What the task requires
Output exactly those lines of the data that lie between the line containing "NiCdBi, F-43m, ML-r²SCAN, 24.5" and the final line, both ends counted.
• • • • •
1. Cr7Mn7HfSrB24 (space group P-4m2), Mn diffusion via vacancies, path: the easiest: ML-r²SCAN on a learned potential's paths migration barrier 3.4 eV
2. CuBaO2 (space group Cmcm), O diffusion via vacancies, ion charge: -2, path: the easiest: ML-r²SCAN on a learned potential's paths migration barrier 1.1 eV
3. Ba2GeO4 (space group P21/c), Ba diffusion via vacancies, ion charge: 2, path: the easiest: ML-HSE06 on a learned potential's paths migration barrier 1.5 eV
4. SnScCuSe3 (space group P21/m), Sc diffusion via vacancies, ion charge: 2, path: the easiest: ML-r²SCAN+rVV10 on a learned potential's paths migration barrier 1.4 eV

Compound, Symmetry, Method, Interband contribution to ε_2 at 0.5 eV
YTi2As4Rh2O12, P42/mnm, ML-r²SCAN, 2.38
NiCdBi, F-43m, ML-r²SCAN, 24.5
Hf6AlTe2, P-62m, ML-r²SCAN, 53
• • • • •
Response area
NiCdBi, F-43m, ML-r²SCAN, 24.5
Hf6AlTe2, P-62m, ML-r²SCAN, 53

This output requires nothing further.